Problem to work on: Filter the records below for the word "give". Copy each line that holds it.

*** Material supplied ***

Simulation summary

Task: estimate the CCSD(T)//PBE0-D3(BJ) result for the gas-phase reaction BMe(OMe)2 → B(OMe)2 + Me (remark: not checked against measurements).
Answer: bond dissociation energy at 298 K (as an enthalpy) 440.8 kJ mol⁻¹

Q: What does ωB97M-V/C-PCM//B3LYP-D4 give for the aqueous cleavage of the Ga-O bond of Ga(OH)2(H2O)-OZn(OH)(H2O)2 (a cluster model of an oxide of In, Ga, Zn or Sn, such as IGZO or ITO) by HF2⁻ (microsolvated by 3 extra waters, 1 mol/L etchant, metal binds the entering ligand first) (remark: this method missed its lab check; the change with temperature is unreliable; the metal has fewer neighbors than in many solids, so may react far more easily than its film; the metal may hold too few waters; ωB97M-V's barriers on metals are below measured ones; forms with a further bridge, which can be much lower, were left out)?
A: The log10 of the Eyring rate constant per bond (s⁻¹) at 80 °C and 1 M etchant is 9.2.

Q: What does DFT-r2SCAN give for the Σ31 (7-32)[11-2] symmetric tilt grain boundary in fcc Al?
A: The site-to-nucleus distance of the largest interstitial site is 2.34 Å.

Q: What does ωB97M-V//ωB97X-D3(BJ) give for the gas-phase dissociation GaCpCl2⁺ (rearranged) → GaCpCl + Cl⁺ (remark: not checked against measurements)?
A: The dissociation energy at 0 K is 8.59 eV.

Q: What does r2SCAN + a Boltzmann size-effect model give for hcp Os (Fuchs–Sondheimer p = 0, no grain-boundary scattering, averaged over orientations)?
A: The thin-film resistivity at 295 K and 5 nm thickness is 13.2 μΩ·cm, the thin-film resistivity at 295 K and 10 nm thickness is 10.3 μΩ·cm, the thin-film resistivity at 295 K and 20 nm thickness is 8.83 μΩ·cm and the thin-film resistivity at 295 K and 50 nm thickness is 7.98 μΩ·cm.

Task: estimate the transition-state theory on HSE06-D3(BJ)//r2SCAN+rVV10 result for the reaction SiH3* + H* → SiH2* + H2(g) (elimination from an adsorbed fragment; the group's H leaves with the other site's H) at two neighbouring atoms of a step's edge (Si-SiH3 and Si-H) on otherwise H-covered 4H-SiC(000-1) with bilayer steps (2.62 nm² cell) (remark: not checked against measurements).
Answer: log10[k(1100 °C)/s⁻¹] 2.9, log10[k(1350 °C)/s⁻¹] 4.7 and log10[k(1600 °C)/s⁻¹] 6.0

Q: What does DFT-HSE06 give for V_O containing one H in a-InGaZnO4 (47 electron-trapping sites sampled, Fermi level at the CBM) (remark: a learned potential made the glass; not checked against measurements)?
A: The percentage of sites whose stable charge state is +1 is 100 %.

Task: estimate the ωB97M-V//ωB97X-D3(BJ) result for gaseous GaMeCl2 (name: dichloro(methyl)gallium).
Answer: contribution of chlorine 3p atomic orbitals to the molecular orbital that loses an electron on vertical ionization 59 %, contribution of carbon 2p atomic orbitals to the molecular orbital that loses an electron on vertical ionization 33 % and r_rms (ionized orbital, vertical ionization) 2.2 Å

Q: What does r2SCAN+rVV10 give for a wurtzite-structured AlN(0001) thin film with molybdenum-terminated MoN(0001) top and bottom electrodes shorted together (8 cation planes thick, NiAs-type MoN strained to fit the film, abrupt single-domain model, at the interface that the polarization points toward) (remark: not checked against measurements)?
A: The areal number density of film Al to electrode Mo contacts is 22.3 per nm², the smallest interatomic separation between film-side Al and electrode-side Mo is 2.77 Å and the ⟨d⟩ of Al(film)–Mo(electrode) contacts is 2.96 Å.

Q: What does rev-vdW-DF2 give for CH3CHO* on Al/Co-terminated CoAl(110)?
A: The ΔE_ZPE upon adsorption is 0 eV, the net atoms-in-molecules (AIM) charge of the adsorbate is -0.97 e, the ΔΦ_ads at an area of 0.91 nm² per adsorbate is -0.51 eV and the highest harmonic wavenumber of the adsorbate is 3024 1/cm.

When Rh (Fm-3m) is measured, the work function is 4.98 eV (thermionic emission).
Task: estimate the DFT-PBEsol result for Rh(701) surface [Fm-3m, No. 225] (off-cut from (100), not reconstructed) (remark: not checked against measurements).
Answer: work function 5.04 eV

Task: estimate the DFT-r2SCAN result for an O atom (bonded to 3 Ga; 2.93 Å from the defect) at an O vacancy holding one H (charge +1; as H on metal; the missing O was bonded to 3 Ga; nearest metals Ga at 1.7 Å, Ga at 2.5 Å, Ga at 2.6 Å, Ga at 3.6 Å and Ga at 3.6 Å) in am-Ga2O3 (remark: not checked against measurements; a learned potential made the glass; includes a lasting rearrangement of the glass; without the cell's charged background, about 0.2 eV higher per unit of positive charge; with the core hole its sign may differ).
Answer: initial-state contribution to the O 1s binding energy shift from the average over O atoms in the defect-free film -0.07 eV and initial-state contribution to the O 1s binding energy shift, referenced to the same atom with no defect present 0.02 eV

*** End of Material supplied ***

Answer section:
Q: What does ωB97M-V/C-PCM//B3LYP-D4 give for the aqueous cleavage of the Ga-O bond of Ga(OH)2(H2O)-OZn(OH)(H2O)2 (a cluster model of an oxide of In, Ga, Zn or Sn, such as IGZO or ITO) by HF2⁻ (microsolvated by 3 extra waters, 1 mol/L etchant, metal binds the entering ligand first) (remark: this method missed its lab check; the change with temperature is unreliable; the metal has fewer neighbors than in many solids, so may react far more easily than its film; the metal may hold too few waters; ωB97M-V's barriers on metals are below measured ones; forms with a further bridge, which can be much lower, were left out)?
Q: What does DFT-r2SCAN give for the Σ31 (7-32)[11-2] symmetric tilt grain boundary in fcc Al?
Q: What does ωB97M-V//ωB97X-D3(BJ) give for the gas-phase dissociation GaCpCl2⁺ (rearranged) → GaCpCl + Cl⁺ (remark: not checked against measurements)?
Q: What does r2SCAN + a Boltzmann size-effect model give for hcp Os (Fuchs–Sondheimer p = 0, no grain-boundary scattering, averaged over orientations)?
Q: What does DFT-HSE06 give for V_O containing one H in a-InGaZnO4 (47 electron-trapping sites sampled, Fermi level at the CBM) (remark: a learned potential made the glass; not checked against measurements)?
Q: What does r2SCAN+rVV10 give for a wurtzite-structured AlN(0001) thin film with molybdenum-terminated MoN(0001) top and bottom electrodes shorted together (8 cation planes thick, NiAs-type MoN strained to fit the film, abrupt single-domain model, at the interface that the polarization points toward) (remark: not checked against measurements)?
Q: What does rev-vdW-DF2 give for CH3CHO* on Al/Co-terminated CoAl(110)?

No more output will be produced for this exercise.